Problem: Each line in the entries that has the word "harmonic" has to be copied.
○ ○ ○ ○ ○
Computed values

compound & symmetry & case & theory & result \\
\hline
RhIr & R$\bar{3}$m, rhombohedral & - & GGA-PBEsol & density of states within about 0.4 eV of the Fermi level 1.140 states/eV per atom \\
Ag$_5$Pt$_7$ & Pmm2, orthorhombic & - & r2SCAN+SOC & density of states within about 0.4 eV of the Fermi level 0.683 states/eV per atom \\
In$_2$Pt$_2$Sr & P$\bar{1}$, triclinic & - & optB88-vdW & density of states within about 0.4 eV of the Fermi level 0.482 states/eV per atom \\
In$_2$Pd$_4$YCa & P$\bar{6}$m2, hexagonal & W incorporated on the Ca sublattice (W$_{Ca}$), substitution level 1/4 & HSE & density of states within about 0.4 eV of the Fermi level 0.443 states/eV per atom \\
FeCuSr$_2$O$_3$S & P4/nmm, tetragonal & Y incorporated on the Sr sublattice (Y$_{Sr}$) (9-fold site), 12.5% Y doping & r2SCAN+rVV10 & density of states within about 0.4 eV of the Fermi level 0.182 states/eV per atom; spin polarisation near the Fermi level -74.92 %; net spin moment of the cell 18.51 μB; largest spin moment on one atom 3.855 μB \\
UWB4 & Cmmm & Sr substituting for U, 1 in 4 & HSE & density of states within about 0.4 eV of the Fermi level 0.205 states/eV per atom; spin polarisation near the Fermi level 6.91 %; largest spin moment on one atom 1.645 μB \\
1T-ZrTe$_2$ & P$\bar{3}$m1, trigonal & Hf incorporated on the Zr sublattice (Hf$_{Zr}$), substitution level 1/9 & rev-vdW-DF2 & density of states within about 0.4 eV of the Fermi level 0.342 states/eV per atom \\
IrAl2O6 & P42/mnm & Hg substituting for Al, 1 in 8 & OFR2 & density of states within about 0.4 eV of the Fermi level 0.437 states/eV per atom \\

* Mn₃O₄ (manganomanganic oxide) (I4₁/amd): PBE+U ΔEf -2.02 eV atom⁻¹ [measured: formation enthalpy -1387 kJ/mol (298 K)]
DFT (r2SCAN) predicts that a (112)-oriented La₅MgRe₃O₁₆ surface [P-1, triclinic] (terminated by 2 O over O) has a surface energy of 1.02 J/m2.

Pb3ZrTi2O9 (Pmm2), neutral O vacancy | r2SCAN+U | vacancy-induced Δμ$_{tot}$ 0.00 μB
Sr2Mg12Pt7 (P-6), neutral Mg vacancy | DFT (r2SCAN) | vacancy-induced Δμ$_{tot}$ 0.00 μB
ordered Ga$_{0.5}$Al$_{0.5}$N (#33), neutral missing N atom (VN) | DFT (r2SCAN) | vacancy-induced Δμ$_{tot}$ 1 μB
CsSnTeSe$_{2}$ (#2), neutral missing Se atom (VSe) | r2SCAN+rVV10 | vacancy-induced Δμ$_{tot}$ 0.00 μB
MgSb4Se7 (P-3m1), neutral Sb vacancy | r2SCAN+rVV10 | vacancy-induced Δμ$_{tot}$ 0.00 μB
Hf$_{5}$TiN$_{6}$ (#12), neutral missing N atom (VN) | DFT (r2SCAN) | vacancy-induced Δμ$_{tot}$ 0.00 μB
Hf$_{4}$NbC$_{5}$ (#166), neutral missing C atom (VC) | DFT (r2SCAN) | vacancy-induced Δμ$_{tot}$ 0.00 μB
Mn7YO12 (Im-3, No. 204), neutral O vacancy (V_{O}) | DFT (r2SCAN) | vacancy-induced Δμ$_{tot}$ 2 μB
1T-Li$_{2}$MnO$_{2}$, neutral missing O atom (VO) | r2SCAN+U | vacancy-induced Δμ$_{tot}$ 0.00 μB
Bi6WO12 (R-3), neutral O vacancy | DFT (r2SCAN) | vacancy-induced Δμ$_{tot}$ 0.00 μB
MnPtAl (#194), neutral missing Mn atom (VMn) | DFT (r2SCAN) | vacancy-induced Δμ$_{tot}$ -4.2 μB
BiMn7O12 (Im-3), neutral O vacancy | DFT (r2SCAN) | vacancy-induced Δμ$_{tot}$ 2 μB
rock-salt NbN, neutral missing N atom (VN) | DFT (r2SCAN) | vacancy-induced Δμ$_{tot}$ 0.00 μB
InAsSe (P21/m), neutral In vacancy | r2SCAN+rVV10 | vacancy-induced Δμ$_{tot}$ 0.71 μB
TiSnO4 (Cmmm), neutral O vacancy | DFT (r2SCAN) | vacancy-induced Δμ$_{tot}$ 0.00 μB
ZrMoO$_{4}$ (#141), neutral missing Mo atom (VMo) | r2SCAN+U | vacancy-induced Δμ$_{tot}$ -6 μB
Sr$_{2}$Au$_{6}$Ga$_{3}$ (#167), neutral missing Ga atom (VGa) | DFT (r2SCAN) | vacancy-induced Δμ$_{tot}$ 0.00 μB
BeCdSn$_{2}$P$_{4}$ (#82), neutral missing Cd atom (VCd) | r2SCAN+rVV10 | vacancy-induced Δμ$_{tot}$ 0.00 μB
Ba$_{2}$Ta$_{2}$O$_{7}$ (#63), neutral missing O atom (VO) | DFT (r2SCAN) | vacancy-induced Δμ$_{tot}$ 1.99 μB
Ba3CaIr2O9 (P-3m1), neutral O vacancy | DFT (r2SCAN) | vacancy-induced Δμ$_{tot}$ 0.44 μB
BaSr2Sn3O9 (C2), neutral O vacancy | DFT (r2SCAN) | vacancy-induced Δμ$_{tot}$ 0.00 μB
Ca$_{2}$Fe$_{2}$N$_{3}$ (#12), neutral missing N atom (VN) | DFT (r2SCAN) | vacancy-induced Δμ$_{tot}$ 1 μB
Sr$_{3}$Ga$_{4}$O$_{9}$ (#2), neutral missing O atom (VO) | DFT (r2SCAN) | vacancy-induced Δμ$_{tot}$ 0.00 μB
CaPt$_{6}$Ga$_{4}$ (#187), neutral missing Ga atom (VGa) | DFT (r2SCAN) | vacancy-induced Δμ$_{tot}$ 0.00 μB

DFT-PBEsol gives Sc2Pb3O5F2 [I4/mmm, No. 139] (remark: doubtful) an electron band mass of 0.43 mₑ.
Measurements on SiO2 (amorphous) find an electron mass of 0.5 m_e (film, tunnelling effective mass, thermally grown thin oxide, Fowler-Nordheim tunnelling). AM05 predicts that high quartz (silicon dioxide) (uniaxially strained by +0.5% along [1-100]) has an electron band mass of 0.53 mₑ.
revTPSS gives Ba2TiPbO6 (barium titanium lead oxide) [Fm-3m, No. 225] an electron band mass of 0.36 mₑ.
TPSS predicts that ZrSiC2 [P6_3mc, No. 186] (biaxially strained by +2.4% in the (0001) plane) has an electron band mass of 0.51 mₑ.
DFT (LDA) predicts that Cs6OBr4 [R-3c, No. 167] has an electron band mass of 0.32 mₑ.
DFT-PBEsol gives NaGeNO [Pca21] (+3% shear strain between [001] and [010]) an electron band mass of 0.33 mₑ.
DFT-PBE gives cadmium metavanadate (CdV2O6) [C2/m, No. 12] an electron band mass of 3.73 mₑ.
DFT (LDA) gives SnCsClI2 [Pmmm, No. 47] an electron band mass of 0.75 mₑ.
DFT-PBE predicts that BaSrZr2O6 (barium strontium zirconium oxide) [P4/mmm, No. 123] (strained +6.75% in shear between [100] and [001]) has an electron band mass of 0.47 mₑ.
DFT-r2SCAN predicts that GeSn3O8 [P312, No. 149] has an electron band mass of 0.47 mₑ.
DFT-r2SCAN predicts that y-YDS has an electron band mass of 0.47 mₑ.
PBEsol+U gives Pb2SnTiO6 (lead tin titanium oxide) [Fm-3m, No. 225] (biaxially strained by -1.5% in the (001) plane) an electron band mass of 0.27 mₑ.
Measurements on Sb2Se3 (Pnma) find an electron mass of 2.2 m_e. revTPSS gives Sb2Se3 [Pnma] (remark: doubtful: the k-points may have missed a band edge, or a crossing of bands) an electron band mass of 0.52 mₑ.
PBEsol+D3 gives wurtzite-derived magnesium germanium nitride (biaxially strained by -0.75% in the (001) plane) an electron band mass of 0.24 mₑ.
DFT-PBE predicts that ScInO3 (scandium indium oxide) [Cm, No. 8] has an electron band mass of 0.38 mₑ.
DFT-PBE gives B7N2P3As2 [Imm2, No. 44] (remark: doubtful: the gap is so narrow that the bands may be inverted) an electron band mass of 0.32 mₑ.
optB86b-vdW gives TaSbO5 [I4mm] an electron band mass of 0.94 mₑ.
DFT (LDA) predicts that NaSb2NbO6 [P4mm, No. 99] (remark: doubtful: the gap is so narrow that the bands may be inverted) has an electron band mass of 0.52 mₑ.
DFT-PBEsol gives NaBa4Sb3O [I4/mcm] an electron band mass of 0.46 mₑ.
DFT-PBE gives In4GaAlP6 [Cm] (-3% uniaxial strain along [100]) (remark: doubtful: the cell isn't fully relaxed) an electron band mass of 0.08 mₑ.
DFT-r2SCAN predicts that Si5GeN8 [Pm, No. 6] (biaxially strained by -3% in the (001) plane) has an electron band mass of 0.92 mₑ.
DFT-PBEsol gives rhombohedral lanthanum aluminum oxide (+3% biaxial strain parallel to (11-20), zero out-of-plane strain) an electron band mass of 0.68 mₑ.
DFT-PBE predicts that InAl2PAs2 [I-4m2] (at 1 GPa) has an electron band mass of 0.12 mₑ.
DFT-r2SCAN predicts that ZnAu2SiSe4 [I-4, No. 82] (remark: doubtful: the gap is so narrow that the bands may be inverted) has an electron band mass of 0.05 mₑ.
DFT results

crystal & space group & case & functional & result \\
\hline
Pb4MgSe3Te2 & R-3m & - & PET-OMat-S (machine-learned potential) & GH 20.71 GPa; VRH-averaged elastic modulus E 53.73 GPa; stiffness matrix element C11 64.28 GPa; stiffness matrix element C12 30.65 GPa; stiffness matrix element C13 34.42 GPa; stiffness matrix element C33 70.09 GPa \\
LaInS2 & R-3m & at 1.5 GPa & HSE06 & calculated smallest valence-to-conduction band gap at the same k-point 2.535 eV; reciprocal of the direction-averaged inverse hole effective mass 0.329 m₀ \\
Ba2Mg2SiGe & Pmc21 & - & AK13 & strong-absorption onset (α = 10 μm⁻¹) 1.525 eV; reflectance (589 nm) 47.14 %; index of refraction at 589 nm 4.474; 589 nm extinction coefficient 1.973; index of refraction at 193 nm 0.719; 193 nm extinction coefficient 1.708 \\
GaAg3 & P63/mmc & - & PBEsol & calculated E_gap 0.00 eV \\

Computed values

Calculations on a (0001) film of Cu3Sn (about 9 Å thick) with r²SCAN+D3(BJ) yield a work function Φ of 4.48 eV.
Calculations on Hf$_{2}$Ti$_{2}$NbN$_{5}$ in R3m with DFT (PBEsol) yield a formation enthalpy of -1.74 eV atom⁻¹.
With DFT (PBEsol), we obtain for the (110) surface of Ti in Fm-3m (5.7 Å film) a N(E) within ~0.2 eV of E$_{F}$ of 1.802 states/eV per atom.
Calculations on the (11-20) face of Ga$_{3}$AlSb$_{4}$ in P3m1 (t$_{film}$ = 8.6 Å) with DFT (PBEsol) yield a γ$_{surf}$ of 0.50 J m-2.
Calculations on a neutral tellurium-on-selenium antisite (Te$_{\mathrm{Se}}$) (site 1 of 2) in a sheet of MoSeTe (36 atoms per supercell, pure elements as reference) with PET-OMAD-S (machine-learned potential) yield a formation enthalpy of 0.45 eV.
Calculations on Ge$_{9}$SnSi$_{2}$ in Cm with GFN1-xTB (tight binding) yield an average volume per atom of 24.4 Å^3/atom.
Calculations on a thin (110)-oriented layer of Ca (about 10 Å thick, with strontium in place of the outermost calcium) with PW91 yield a N(E) within ~0.2 eV of E$_{F}$ of 1.451 states/eV per atom.
With DFT (PBEsol), we obtain for sodium replacing potassium (Na$_{\mathrm{K}}$) (site 2 of 3) in K$_{3}$SbO$_{4}$ in P2/c (1-in-12 replacement) a cell length a of 6.493 Å, a lattice parameter b of 7.256 Å, a unit-cell edge length c of 5.659 Å, an average of the 6 shortest interatomic distances from the doping site of 2.573 Å and a relative change in mean atomic volume of -2.095 %.
Calculations on a 2D form of InSe in R3m (3 layers thick) with HSE06@PBE yield an ionisation energy of 5.82 eV.
Calculations on Ba substituting for K in KLiTe in P4/nmm (1 in 8) with HSEsol (remark: doubtful: the moment doesn't fit the electron count, so bands are partly filled on this k-mesh) yield a theoretical largest eigenvalue gap in the neighborhood of the Fermi level of 3.100 eV, a theoretical HOMO-LUMO gap of 0.000 eV, a net spin magnetic moment per cell of 0.750 μ_B and a largest local spin magnetic moment μ$_{spin}$ of 0.137 μ_B.
Calculations on Ga$_{4}$AlPAs$_{4}$ in P1 with PW91 yield a theoretical largest eigenvalue gap in the neighborhood of the Fermi level of 0.540 eV and a theoretical HOMO-LUMO gap of 0.540 eV.
With DFT (LDA), we obtain for AlIn$_{3}$P$_{4}$ in P-43m (remark: doubtful: it includes the strain energy of another functional's geometry) a mixing enthalpy with respect to F-43m InP and F-43m AlP of 6.890 meV atom⁻¹.
With DFT (PBEsol), we obtain for Hf$_{2}$N$_{2}$S in P6$_{3}$/mmc a hole eff. mass (directional harmonic avg.) of 0.423 m0, a Voigt–Reuss–Hill shear modulus of 80.45 GPa, a Young's modulus E in the Hill approximation of 210.7 GPa, a C$_{11}$ of 304.2 GPa and a C$_{12}$ of 172.4 GPa.
Calculations on a sheet of CdI2-type MgI2 in P-3m1 (2 layers) with rev-vdW-DF2 yield a theoretical min. direct gap of 3.852 eV.
With DFT (PBEsol), we obtain for Mg$_{2}$Cd$_{2}$HgTe$_{5}$ in R3m a formation enthalpy of -0.50 eV atom⁻¹.
With DFT (r2SCAN), we obtain for ScInSi$_{2}$O$_{7}$ in C2 a hole eff. mass (directional harmonic avg.) of 2.268 m0.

First-principles data

| Formula | Space group | Theory | ΔE relative to the C222 configuration [meV per atom] |
|---|---|---|---|
| gallium aluminum phosphide Ga₂AlP₃ | I-4m2, no. 119 | GGA-PBE | -0.488 |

Calculated properties

When the S$_{\mathrm{O}}$ defect in monoclinic ZnGaInO$_{4}$ (space group P2/m, no. 10) (ordered cation arrangement, at the O site with 1 Ga and 3 In nearest neighbours, mean distance 2.15 Å, net magnetization 1 μB in charge state +5 and 0 μB in charge state +4, metastable structure in charge state +4) is calculated with r²SCAN (remark: it has rearranged away from the named sites; one charge is never the lowest (negative U); an unsure charge correction; one charge would lose its carrier to a band; such values missed their lab check), the effective phonon energy ħΩ in charge state +5, along the +5/+4 configuration coordinate is 29 meV, the structural relaxation energy of the q = +4 state from the atomic positions of the q = +5 state is 1.33 eV, the S$_{HR}$ in charge state +4, from the geometry of charge state +5 is 33, the effective phonon energy ħΩ in charge state +4, along the +5/+4 configuration coordinate is 37 meV and the free-to-bound emission linewidth at 0 K (electron capture in charge state +5) is 0.58 eV. When the Co$_{\mathrm{Hf}}$ defect in monoclinic HfO$_{2}$ (spin-polarized, total moment 3 μB at charge state +2 and 2 μB at charge state +1, not the lowest-energy structure but a metastable one at charge state +2) is calculated with HSE06 (remark: the same atoms are lower as another defect; the spin is unsure; such values missed their lab check), the effective phonon energy ħΩ in charge state +2, along the +2/+1 configuration coordinate is 25 meV, the structural relaxation energy of the q = +1 state from the atomic positions of the q = +2 state is 1.23 eV, the S$_{HR}$ in charge state +1, from the geometry of charge state +2 is 37, the effective phonon energy ħΩ in charge state +1, along the +2/+1 configuration coordinate is 29 meV and the free-to-bound emission linewidth at 0 K (electron capture in charge state +2) is 0.54 eV.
○ ○ ○ ○ ○
Solution to the exercise:
With DFT (PBEsol), we obtain for Hf$_{2}$N$_{2}$S in P6$_{3}$/mmc a hole eff. mass (directional harmonic avg.) of 0.423 m0, a Voigt–Reuss–Hill shear modulus of 80.45 GPa, a Young's modulus E in the Hill approximation of 210.7 GPa, a C$_{11}$ of 304.2 GPa and a C$_{12}$ of 172.4 GPa.
With DFT (r2SCAN), we obtain for ScInSi$_{2}$O$_{7}$ in C2 a hole eff. mass (directional harmonic avg.) of 2.268 m0.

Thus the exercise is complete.